**Problem details**
Given the records below, would you repeat exactly the lines that begin at the one containing "Estimates, from a fitted model" and end at the one containing "NaHoSe2 (#166): 3.12 25.3 246 27 -1.92", inclusive?

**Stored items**
##############################
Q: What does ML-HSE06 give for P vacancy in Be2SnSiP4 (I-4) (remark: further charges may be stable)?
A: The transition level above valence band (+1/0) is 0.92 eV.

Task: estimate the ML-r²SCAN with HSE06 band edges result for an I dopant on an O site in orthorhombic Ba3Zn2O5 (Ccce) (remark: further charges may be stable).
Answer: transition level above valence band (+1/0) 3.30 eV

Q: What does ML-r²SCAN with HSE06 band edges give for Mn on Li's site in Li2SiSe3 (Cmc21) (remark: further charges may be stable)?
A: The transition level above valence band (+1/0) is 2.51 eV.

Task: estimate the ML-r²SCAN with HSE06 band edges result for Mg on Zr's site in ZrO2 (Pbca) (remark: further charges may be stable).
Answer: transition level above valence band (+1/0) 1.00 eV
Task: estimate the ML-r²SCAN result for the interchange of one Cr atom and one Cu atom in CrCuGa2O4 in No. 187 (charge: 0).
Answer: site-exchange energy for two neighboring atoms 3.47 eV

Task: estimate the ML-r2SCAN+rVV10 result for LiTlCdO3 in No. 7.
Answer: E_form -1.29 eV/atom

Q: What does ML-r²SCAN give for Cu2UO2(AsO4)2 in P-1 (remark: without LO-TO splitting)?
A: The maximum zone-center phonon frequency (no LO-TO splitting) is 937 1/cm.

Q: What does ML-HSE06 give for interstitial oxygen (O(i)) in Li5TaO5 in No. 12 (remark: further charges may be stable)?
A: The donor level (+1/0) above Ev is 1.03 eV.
##############################
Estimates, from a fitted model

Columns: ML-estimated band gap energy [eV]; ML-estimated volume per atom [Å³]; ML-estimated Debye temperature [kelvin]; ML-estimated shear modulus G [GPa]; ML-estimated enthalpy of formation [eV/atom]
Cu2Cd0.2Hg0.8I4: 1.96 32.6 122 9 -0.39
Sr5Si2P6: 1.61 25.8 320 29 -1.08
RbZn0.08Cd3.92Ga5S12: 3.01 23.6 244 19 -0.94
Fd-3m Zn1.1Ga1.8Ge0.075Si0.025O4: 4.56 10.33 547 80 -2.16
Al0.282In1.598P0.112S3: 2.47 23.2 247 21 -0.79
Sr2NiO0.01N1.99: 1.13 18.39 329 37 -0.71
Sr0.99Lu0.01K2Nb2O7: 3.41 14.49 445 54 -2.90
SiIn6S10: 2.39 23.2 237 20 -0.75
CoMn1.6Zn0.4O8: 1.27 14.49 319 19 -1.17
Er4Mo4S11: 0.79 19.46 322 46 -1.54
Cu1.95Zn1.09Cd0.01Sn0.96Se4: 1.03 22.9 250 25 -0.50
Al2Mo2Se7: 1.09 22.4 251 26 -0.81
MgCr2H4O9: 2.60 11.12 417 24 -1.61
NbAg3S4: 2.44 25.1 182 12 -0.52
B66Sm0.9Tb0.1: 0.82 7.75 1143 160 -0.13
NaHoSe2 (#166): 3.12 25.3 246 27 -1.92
##############################
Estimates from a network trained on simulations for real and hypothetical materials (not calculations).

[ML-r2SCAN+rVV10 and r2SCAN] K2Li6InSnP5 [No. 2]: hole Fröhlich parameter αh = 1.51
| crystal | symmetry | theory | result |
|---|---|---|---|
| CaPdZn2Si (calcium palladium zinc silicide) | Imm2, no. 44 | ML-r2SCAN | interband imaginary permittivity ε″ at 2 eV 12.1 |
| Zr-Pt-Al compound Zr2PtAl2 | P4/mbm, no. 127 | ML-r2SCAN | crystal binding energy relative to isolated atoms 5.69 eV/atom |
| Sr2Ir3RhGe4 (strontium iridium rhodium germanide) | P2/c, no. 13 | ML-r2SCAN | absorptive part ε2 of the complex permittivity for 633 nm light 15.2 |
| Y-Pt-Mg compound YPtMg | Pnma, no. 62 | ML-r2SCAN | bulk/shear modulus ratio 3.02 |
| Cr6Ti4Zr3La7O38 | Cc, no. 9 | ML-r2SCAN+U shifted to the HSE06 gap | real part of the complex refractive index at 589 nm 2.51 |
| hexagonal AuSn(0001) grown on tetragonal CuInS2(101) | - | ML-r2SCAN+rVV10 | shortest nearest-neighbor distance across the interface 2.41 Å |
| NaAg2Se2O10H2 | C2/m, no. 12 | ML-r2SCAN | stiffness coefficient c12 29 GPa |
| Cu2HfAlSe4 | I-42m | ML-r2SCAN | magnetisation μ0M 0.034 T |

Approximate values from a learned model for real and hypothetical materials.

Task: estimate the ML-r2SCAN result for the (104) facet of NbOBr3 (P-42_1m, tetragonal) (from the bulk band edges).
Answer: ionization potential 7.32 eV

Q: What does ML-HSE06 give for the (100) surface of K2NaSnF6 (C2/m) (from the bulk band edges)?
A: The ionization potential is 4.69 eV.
##############################
**Completed task**
Estimates, from a fitted model

Columns: ML-estimated band gap energy [eV]; ML-estimated volume per atom [Å³]; ML-estimated Debye temperature [kelvin]; ML-estimated shear modulus G [GPa]; ML-estimated enthalpy of formation [eV/atom]
Cu2Cd0.2Hg0.8I4: 1.96 32.6 122 9 -0.39
Sr5Si2P6: 1.61 25.8 320 29 -1.08
RbZn0.08Cd3.92Ga5S12: 3.01 23.6 244 19 -0.94
Fd-3m Zn1.1Ga1.8Ge0.075Si0.025O4: 4.56 10.33 547 80 -2.16
Al0.282In1.598P0.112S3: 2.47 23.2 247 21 -0.79
Sr2NiO0.01N1.99: 1.13 18.39 329 37 -0.71
Sr0.99Lu0.01K2Nb2O7: 3.41 14.49 445 54 -2.90
SiIn6S10: 2.39 23.2 237 20 -0.75
CoMn1.6Zn0.4O8: 1.27 14.49 319 19 -1.17
Er4Mo4S11: 0.79 19.46 322 46 -1.54
Cu1.95Zn1.09Cd0.01Sn0.96Se4: 1.03 22.9 250 25 -0.50
Al2Mo2Se7: 1.09 22.4 251 26 -0.81
MgCr2H4O9: 2.60 11.12 417 24 -1.61
NbAg3S4: 2.44 25.1 182 12 -0.52
B66Sm0.9Tb0.1: 0.82 7.75 1143 160 -0.13
NaHoSe2 (#166): 3.12 25.3 246 27 -1.92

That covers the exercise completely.